What needs to be done:
The stretch wanted below opens at the line containing "Task: estimate the" and closes at the line containing "A: The hole mass is 4.4 m_e.". Please return it exactly, with no other lines.

──────── Data for this exercise

# A fitted model's guesses for known or invented materials

Task: estimate the ML-r²SCAN+rVV10 with HSE06 band edges result for a film of Zr5Al3C (10-11) on Pb2O3 (100) (remark: this method failed a lab check).
Answer: electron barrier 0.27 eV

Q: What does ML-r²SCAN+U give for Ba2AlWO6 [Cmme, orthorhombic]?
A: The hole mass is 4.4 m_e.

Q: What does ML-r²SCAN give for Ta and Pt on each other's sites in SrPt4Ta12 [Im-3, cubic] (charge: 0)?
A: The energy to exchange two nearby atoms is 0.70 eV.

Q: What does ML-r²SCAN give for Rh4Ni15Al [P4/mmm]?
A: The plasma frequency is 4.84 eV.

Q: What does ML-r²SCAN+rVV10 give for amorphous Co41S27Te17Ge15 (remark: a learned potential made the glass)?
A: The formation energy is -0.14 eV/atom.

Q: What does ML-r²SCAN+rVV10 give for LaPt2 (111) on DyNiSb (110) (remark: this method failed a lab check)?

────────────────

Completed exercise:
Task: estimate the ML-r²SCAN+rVV10 with HSE06 band edges result for a film of Zr5Al3C (10-11) on Pb2O3 (100) (remark: this method failed a lab check).
Answer: electron barrier 0.27 eV

Q: What does ML-r²SCAN+U give for Ba2AlWO6 [Cmme, orthorhombic]?
A: The hole mass is 4.4 m_e.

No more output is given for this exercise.